_TASK DETAILS_.
Emit an exact copy of the lines running from the start of the records to the line containing "Sb 0.33 11.48 23.697", both included.

━━━━━━

I 1.203 9.697 12.25
I 6.228 6.297 13.258
I 2.512 13.535 13.258
I 1.276 3.093 14.296
I 4.992 10.332 14.296
Sb 3.716 1.423 14.794
Sb 0 8.662 14.794
I 2.479 6.952 15.368
I 6.195 14.19 15.368
I 4.952 3.711 16.286
I 1.237 10.95 16.286
Sb 0 2.001 16.861
Sb 3.716 9.24 16.861
I 2.44 0.331 17.359
I 6.156 7.569 17.359
I 1.203 4.366 18.397
I 4.919 11.604 18.397
I 6.25 0.866 19.353
I 2.608 8.318 19.555
I 4.854 4.727 20.315
I 1.267 12.174 20.467
Sb 0.21 3.187 20.882
Sb 3.749 10.566 20.984
I 2.54 1.558 21.086
I 6.24 9.116 21.613
I 1.311 5.523 22.328
Sb 3.918 3.925 22.871
I 2.384 9.138 23.377
I 6.297 2.241 23.516
I 5.237 12.817 23.555
Sb 0.33 11.48 23.697
I 4.972 6.267 23.864
I 1.944 13.889 24.004
N 0.39 11.768 25.847
N 4.052 0.917 25.941
N 0.385 4.53 25.918
N 4.112 8.195 26.033
Zn 6.437 5.877 26.071
Zn 2.747 9.535 26.128
Zn 6.321 13.142 26.115
Zn 2.719 2.254 26.233
Si 1.911 12.492 26.235
Si 5.545 1.509 26.337
N 3.239 4.176 26.296
N 6.983 7.829 26.315
N 3.225 11.457 26.341
N 6.915 0.541 26.357
Si 1.836 5.102 26.409
Si 5.585 8.736 26.468
N 5.572 2.82 27.443
N 1.879 6.444 27.47
N 5.612 10.105 27.487
N 1.801 13.655 27.486
Zn 0.045 3.478 27.578
Si 4.37 4.109 27.616
Zn 3.791 7.073 27.617
Si 0.662 7.729 27.624
Zn 0.094 10.71 27.593
Si 4.351 11.354 27.638
Zn 3.749 14.326 27.606
Si 0.611 0.477 27.652
N 1.47 1.979 27.814
N 5.225 5.601 27.791
N 1.509 9.238 27.792
N 5.207 12.855 27.805
N 3.364 3.788 29.039
N 7.068 0.177 29.083
N 7.09 7.413 29.051
N 3.373 11.031 29.067
Zn 5.639 1.694 29.217
Si 2.509 2.27 29.208
Zn 1.933 5.309 29.231
Si 6.239 5.89 29.192
Zn 5.654 8.932 29.242
Si 2.525 9.512 29.202
Zn 1.936 12.54 29.214
Si 6.23 13.13 29.21
N 0.005 11.835 29.344
N 3.711 0.976 29.355
N 0.007 4.597 29.354
N 3.726 8.223 29.365
N 1.454 2.39 30.591
N 5.175 6.008 30.58
N 1.457 9.626 30.583
N 5.167 13.241 30.59
Si 0.124 3.554 30.737
Si 3.847 7.171 30.739
Si 0.131 10.792 30.735
Si 3.84 14.408 30.74
Zn 0.719 0.486 30.771
Zn 4.43 4.11 30.757
Zn 0.717 7.726 30.762
Zn 4.432 11.342 30.769
N 6.01 2.747 30.911
N 2.3 6.365 30.914
N 6.018 9.988 30.918
N 2.296 13.601 30.913
N 4.155 0.935 32.141
N 0.439 4.554 32.141
N 4.155 8.173 32.141
N 0.439 11.793 32.141
Si 5.699 1.74 32.31
Zn 2.572 2.301 32.295
Si 1.984 5.359 32.31
Zn 6.288 5.92 32.295
Si 5.699 8.979 32.31
Zn 2.572 9.539 32.295
Si 1.984 12.598 32.31
Zn 6.288 13.159 32.295
N 7.029 0.577 32.472
N 3.314 4.196 32.472
N 7.029 7.815 32.472
N 3.314 11.434 32.472
N 5.577 2.791 33.692
N 1.861 6.41 33.692
N 5.577 10.03 33.692
N 1.861 13.649 33.692
Si 0.661 0.466 33.854
Zn 0.081 3.51 33.863
Si 4.377 4.085 33.854
Zn 3.797 7.129 33.863
Si 0.661 7.705 33.854
Zn 0.081 10.748 33.863
Si 4.377 11.324 33.854
Zn 3.797 14.367 33.863
N 1.502 1.985 34.016
N 5.217 5.605 34.016
N 1.502 9.224 34.016
N 5.217 12.843 34.016
N 7.074 0.177 35.251
N 3.358 3.796 35.251
N 7.074 7.416 35.251
N 3.358 11.035 35.251
Zn 5.654 1.701 35.405
Si 2.519 2.276 35.414
Zn 1.938 5.321 35.405
Si 6.235 5.896 35.414
Zn 5.654 8.94 35.405
Si 2.519 9.515 35.414
Zn 1.938 12.559 35.405
Si 6.235 13.134 35.414
N 3.719 0.981 35.574
N 0.003 4.6 35.574
N 3.719 8.219 35.574
N 0.003 11.839 35.574
N 1.455 2.386 36.795
N 5.171 6.005 36.795
N 1.455 9.625 36.795
N 5.171 13.244 36.795
Zn 0.714 0.491 36.971
Si 0.125 3.551 36.957
Zn 4.43 4.11 36.971
Si 3.841 7.17 36.957
Zn 0.714 7.729 36.971
Si 0.125 10.79 36.957
Zn 4.43 11.349 36.971
Si 3.841 14.409 36.957
N 6.012 2.744 37.126
N 2.296 6.364 37.126
N 6.012 9.983 37.126
N 2.296 13.602 37.126
N 4.155 0.935 38.354
N 0.439 4.554 38.354
N 4.155 8.173 38.354
N 0.439 11.793 38.354
Si 5.7 1.74 38.527
Zn 2.574 2.299 38.497
Si 1.984 5.359 38.527
Zn 6.29 5.918 38.497
Si 5.7 8.979 38.527
Zn 2.574 9.537 38.497
Si 1.984 12.598 38.527
Zn 6.29 13.157 38.497
N 7.031 0.576 38.678
N 3.316 4.195 38.678
N 7.031 7.814 38.678
N 3.316 11.434 38.678
N 5.578 2.781 39.914
N 1.863 6.401 39.914
N 5.578 10.02 39.914
N 1.863 13.639 39.914
Zn 0.071 3.498 40.031
Zn 3.787 7.117 40.031
Zn 0.071 10.737 40.031
Zn 3.787 14.356 40.031
Si 0.661 0.458 40.058
Si 4.377 4.077 40.058
Si 0.661 7.697 40.058
Si 4.377 11.316 40.058
N 1.508 1.983 40.204
N 5.224 5.602 40.204
N 1.508 9.221 40.204
N 5.224 12.841 40.204
N 7.071 0.178 41.464
N 3.356 3.797 41.464
N 7.071 7.417 41.464
N 3.356 11.036 41.464
Si 2.503 2.299 41.629
Si 6.219 5.918 41.629
Si 2.503 9.538 41.629
Si 6.219 13.157 41.629
Zn 5.626 1.655 41.696
Zn 1.91 5.275 41.696
Zn 5.626 8.894 41.696
Zn 1.91 12.513 41.696
N 3.717 1.012 41.799
N 0.001 4.631 41.799
N 3.717 8.25 41.799
N 0.001 11.87 41.799
N 1.38 2.382 42.941
Si 7.405 3.287 42.854
N 5.096 6.001 42.941
Si 3.689 6.906 42.854
N 1.38 9.621 42.941
Si 7.405 10.525 42.854
N 5.096 13.24 42.941
Si 3.689 14.145 42.854
Zn 0.92 0.461 43.063
Zn 4.636 4.08 43.063
Zn 0.92 7.699 43.063
Zn 4.636 11.319 43.063
N 5.944 2.731 43.365
N 2.228 6.35 43.365
N 5.944 9.969 43.365
N 2.228 13.589 43.365

The strained slab of Pna21 ZnSiN2(010) alone (96 N, 48 Si and 48 Zn atoms), relaxed in r2SCAN+rVV10:
192
Lattice="7.4315 0 0 0 14.4773 0 0 0 30.72" pbc="T T F"
N 4.086 0.909 6.624
N 0.37 4.528 6.624
N 4.086 8.147 6.624
N 0.37 11.767 6.624
Zn 2.768 2.256 6.926
Zn 6.483 5.876 6.926
Zn 2.768 9.495 6.926
Zn 6.483 13.114 6.926
N 6.952 0.565 7.045
N 3.236 4.184 7.045
N 6.952 7.804 7.045
N 3.236 11.423 7.045
Si 5.547 1.474 7.123
Si 1.831 5.094 7.123
Si 5.547 8.713 7.123
Si 1.831 12.332 7.123
N 5.575 2.818 8.188
N 1.86 6.438 8.188
N 5.575 10.057 8.188
N 1.86 13.676 8.188
Zn 0.056 3.46 8.3
Zn 3.772 7.079 8.3
Zn 0.056 10.699 8.3
Zn 3.772 14.318 8.3
Si 0.644 0.486 8.356
Si 4.36 4.105 8.356
Si 0.644 7.724 8.356
Si 4.36 11.344 8.356
N 1.496 1.986 8.527
N 5.212 5.606 8.527
N 1.496 9.225 8.527
N 5.212 12.844 8.527
N 7.083 0.169 9.784
N 3.368 3.788 9.784
N 7.083 7.407 9.784
N 3.368 11.027 9.784
Si 2.519 2.267 9.934
Si 6.235 5.886 9.934
Si 2.519 9.506 9.933
Si 6.235 13.125 9.934
Zn 5.648 1.687 9.957
Zn 1.933 5.306 9.957
Zn 5.649 8.926 9.957
Zn 1.933 12.545 9.957
N 3.72 0.974 10.079
N 0.004 4.593 10.079
N 3.72 8.212 10.079
N 0.004 11.832 10.079
N 1.456 2.383 11.313
N 5.172 6.003 11.313
N 1.456 9.622 11.313
N 5.172 13.241 11.313
Zn 0.717 0.484 11.493
Si 0.128 3.549 11.464
Zn 4.432 4.103 11.493
Si 3.844 7.168 11.464
Zn 0.717 7.723 11.493
Si 0.128 10.788 11.464
Zn 4.432 11.342 11.493
Si 3.844 14.407 11.464
N 6.014 2.743 11.64
N 2.299 6.363 11.64
N 6.014 9.982 11.64
N 2.298 13.601 11.64
N 4.156 0.931 12.867
N 0.44 4.55 12.867
N 4.156 8.169 12.867
N 0.44 11.789 12.867
Si 5.7 1.736 13.036
Zn 2.574 2.297 13.021
Si 1.985 5.355 13.036
Zn 6.289 5.916 13.021
Si 5.7 8.975 13.036
Zn 2.574 9.535 13.021
Si 1.985 12.594 13.036
Zn 6.289 13.155 13.021
N 7.031 0.572 13.199
N 3.315 4.192 13.199
N 7.031 7.811 13.199
N 3.315 11.43 13.199
N 5.578 2.787 14.418
N 1.862 6.406 14.418
N 5.578 10.026 14.418
N 1.862 13.645 14.418
Si 0.662 0.462 14.58
Zn 0.082 3.505 14.589
Si 4.378 4.081 14.58
Zn 3.798 7.125 14.589
Si 0.662 7.7 14.58
Zn 0.082 10.744 14.589
Si 4.378 11.32 14.58
Zn 3.798 14.363 14.589
N 1.503 1.981 14.743
N 5.218 5.601 14.743
N 1.503 9.22 14.743
N 5.218 12.839 14.743
N 7.075 0.173 15.978
N 3.36 3.792 15.978
N 7.075 7.412 15.978
N 3.36 11.031 15.978
Zn 5.655 1.697 16.131
Si 2.52 2.272 16.141
Zn 1.939 5.317 16.131
Si 6.236 5.892 16.141
Zn 5.655 8.936 16.131
Si 2.52 9.511 16.141
Zn 1.939 12.555 16.131
Si 6.236 13.13 16.141
N 3.72 0.977 16.3
N 0.004 4.596 16.3
N 3.72 8.215 16.3
N 0.004 11.835 16.3
N 1.456 2.382 17.522
N 5.172 6.001 17.522
N 1.456 9.621 17.522
N 5.172 13.24 17.522
Zn 0.716 0.487 17.697
Si 0.127 3.547 17.683
Zn 4.431 4.106 17.697
Si 3.842 7.166 17.683
Zn 0.716 7.725 17.697
Si 0.127 10.786 17.683
Zn 4.431 11.345 17.697
Si 3.842 14.405 17.683
N 6.013 2.74 17.853
N 2.297 6.359 17.853
N 6.013 9.979 17.853
N 2.297 13.598 17.853
N 4.156 0.931 19.08
N 0.44 4.55 19.08
N 4.156 8.169 19.08
N 0.44 11.789 19.08
Zn 2.576 2.295 19.223
Zn 6.291 5.914 19.223
Zn 2.576 9.533 19.223
Zn 6.291 13.153 19.223
Si 5.701 1.736 19.253
Si 1.985 5.355 19.253
Si 5.701 8.975 19.253
Si 1.985 12.594 19.253
N 7.033 0.572 19.404
N 3.317 4.191 19.404
N 7.033 7.81 19.404
N 3.317 11.43 19.404
N 5.58 2.777 20.64
N 1.864 6.397 20.64
N 5.58 10.016 20.64
N 1.864 13.635 20.64
Si 0.662 0.454 20.784
Zn 0.072 3.494 20.757
Si 4.378 4.073 20.784
Zn 3.788 7.113 20.757
Si 0.662 7.693 20.784
Zn 0.072 10.733 20.757
Si 4.378 11.312 20.784
Zn 3.788 14.352 20.757
N 1.509 1.978 20.93
N 5.225 5.598 20.93
N 1.509 9.217 20.93
N 5.225 12.836 20.93
N 7.073 0.174 22.191
N 3.357 3.793 22.191
N 7.073 7.413 22.191
N 3.357 11.032 22.191
Zn 5.627 1.651 22.423
Si 2.505 2.295 22.355
Zn 1.911 5.271 22.423
Si 6.22 5.914 22.355
Zn 5.627 8.89 22.423
Si 2.505 9.534 22.355
Zn 1.911 12.509 22.423
Si 6.22 13.153 22.355
N 3.718 1.008 22.525
N 0.002 4.627 22.525
N 3.718 8.246 22.525
N 0.002 11.865 22.525
Si 7.406 3.283 23.58
Si 3.69 6.902 23.58
Si 7.406 10.521 23.58
Si 3.69 14.141 23.58
N 1.382 2.378 23.668
N 5.097 5.997 23.668
N 1.382 9.617 23.668
N 5.097 13.236 23.668
Zn 0.921 0.457 23.79
Zn 4.637 4.076 23.79
Zn 0.921 7.695 23.79
Zn 4.637 11.315 23.79
N 5.945 2.727 24.091
N 2.23 6.346 24.091
N 5.945 9.965 24.091
N 2.23 13.585 24.091

The interface (36 I, 96 N, 12 Sb, 48 Si and 48 Zn atoms), relaxed in r2SCAN+rVV10:
240
Lattice="7.4315 0 0 0 14.4773 0 0 0 50.4" pbc="T T F"
I 2.483 4.489 7.085
I 6.199 11.727 7.085
I 4.872 1.205 8.156
I 1.156 8.444 8.156
Sb 3.454 6.519 8.677
Sb 7.169 13.757 8.677
I 6.118 5.066 9.249
I 2.403 12.304 9.249
I 1.197 1.866 10.284
I 4.913 9.104 10.284
Sb 3.475 0.235 10.683
Sb 7.19 7.474 10.683
I 2.492 5.694 11.17
I 6.208 12.932 11.17
I 4.919 2.458 12.278
I 1.203 9.697 12.278
I 6.228 6.297 13.285
I 2.512 13.535 13.285
I 1.276 3.093 14.323
I 4.992 10.332 14.323
Sb 3.716 1.423 14.821
Sb 0 8.662 14.821
I 2.479 6.952 15.396
I 6.195 14.19 15.396
I 4.952 3.711 16.314
I 1.237 10.95 16.314
Sb 0 2.001 16.888
Sb 3.716 9.24 16.888
I 2.44 0.331 17.386
I 6.156 7.569 17.386
I 1.203 4.366 18.424
I 4.919 11.604 18.424
I 6.204 0.937 19.345
I 2.629 8.219 19.499
I 4.953 4.802 20.248
I 1.226 12.151 20.404
Sb 0.001 3.349 20.843
Sb 3.908 10.528 20.975
I 2.437 1.669 21.292
I 6.317 9.011 21.418
I 5.223 12.998 22.323
I 1.089 5.526 22.648
Sb 0.264 11.412 22.971
I 2.31 9.261 23.343
Sb 3.584 3.934 23.597
I 4.871 6.387 23.624
I 1.993 13.525 23.946
I 6.072 2.261 23.957
N 3.48 3.691 25.735
N 7.256 7.468 25.989
N 3.537 11.087 26.015
N 7.147 0.151 26.055
Zn 5.4 6.915 26.147
Si 4.602 2.431 26.159
Zn 1.704 10.51 26.21
Si 0.803 13.399 26.247
N 3.892 0.913 26.277
Zn 1.619 3.252 26.277
N 0.221 4.59 26.292
N 3.952 8.239 26.343
N 0.21 11.788 26.263
Zn 5.346 14.072 26.251
Si 0.752 6.189 26.378
Si 4.468 9.821 26.451
N 5.707 2.806 27.43
N 2.096 6.38 27.432
Zn 3.498 4.907 27.539
N 5.799 10.023 27.503
N 2.021 13.642 27.48
Si 2.864 0.669 27.64
Zn 7.167 1.28 27.618
Si 6.569 4.308 27.619
Si 2.888 7.931 27.647
Zn 7.211 8.565 27.6
Si 6.609 11.55 27.643
Zn 3.467 12.197 27.62
N 1.677 1.987 27.811
N 5.375 5.602 27.785
N 1.692 9.215 27.834
N 5.397 12.819 27.855
N 3.919 0.559 29.048
N 0.184 4.171 29.036
N 3.92 7.79 29.069
N 0.225 11.426 29.053
Zn 4.658 2.452 29.218
Si 1.541 3.031 29.204
Zn 0.945 6.071 29.24
Si 5.266 6.646 29.194
Si 1.562 10.268 29.213
Zn 0.95 13.331 29.225
Si 5.27 13.884 29.218
N 3.092 3.849 29.327
Zn 4.663 9.7 29.263
N 6.806 0.231 29.378
N 6.817 7.446 29.36
N 3.105 11.078 29.377
N 1.238 2.029 30.601
N 4.956 5.636 30.592
N 1.239 9.258 30.608
N 4.956 12.884 30.618
Zn 6.537 11.518 30.747
Zn 2.815 0.656 30.753
Si 7.121 1.221 30.768
Zn 6.525 4.278 30.754
Si 3.41 4.831 30.751
Zn 2.812 7.896 30.758
Si 7.126 8.449 30.758
Si 3.409 12.078 30.768
N 5.785 2.381 30.921
N 2.072 5.987 30.921
N 5.796 9.612 30.93
N 2.075 13.238 30.928
N 7.245 0.166 32.146
N 3.529 3.785 32.146
N 7.245 7.405 32.146
N 3.529 11.024 32.146
Si 4.729 2.491 32.308
Zn 1.593 3.067 32.317
Si 1.013 6.11 32.308
Zn 5.309 6.686 32.317
Si 4.729 9.73 32.308
Zn 1.593 10.306 32.317
Si 1.013 13.349 32.308
Zn 5.309 13.925 32.317
N 3.889 0.972 32.47
N 0.173 4.591 32.47
N 3.889 8.21 32.47
N 0.173 11.83 32.47
N 5.747 2.78 33.706
N 2.031 6.399 33.706
N 5.747 10.019 33.706
N 2.031 13.638 33.706
Si 2.871 0.681 33.869
Zn 7.168 1.256 33.859
Si 6.587 4.3 33.869
Zn 3.452 4.875 33.859
Si 2.871 7.919 33.869
Zn 7.168 8.494 33.859
Si 6.587 11.539 33.869
Zn 3.452 12.114 33.859
N 1.671 1.976 34.028
N 5.387 5.596 34.028
N 1.671 9.215 34.028
N 5.387 12.834 34.028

━━━━━━

_EXPECTED ANSWER_.
I 1.203 9.697 12.25
I 6.228 6.297 13.258
I 2.512 13.535 13.258
I 1.276 3.093 14.296
I 4.992 10.332 14.296
Sb 3.716 1.423 14.794
Sb 0 8.662 14.794
I 2.479 6.952 15.368
I 6.195 14.19 15.368
I 4.952 3.711 16.286
I 1.237 10.95 16.286
Sb 0 2.001 16.861
Sb 3.716 9.24 16.861
I 2.44 0.331 17.359
I 6.156 7.569 17.359
I 1.203 4.366 18.397
I 4.919 11.604 18.397
I 6.25 0.866 19.353
I 2.608 8.318 19.555
I 4.854 4.727 20.315
I 1.267 12.174 20.467
Sb 0.21 3.187 20.882
Sb 3.749 10.566 20.984
I 2.54 1.558 21.086
I 6.24 9.116 21.613
I 1.311 5.523 22.328
Sb 3.918 3.925 22.871
I 2.384 9.138 23.377
I 6.297 2.241 23.516
I 5.237 12.817 23.555
Sb 0.33 11.48 23.697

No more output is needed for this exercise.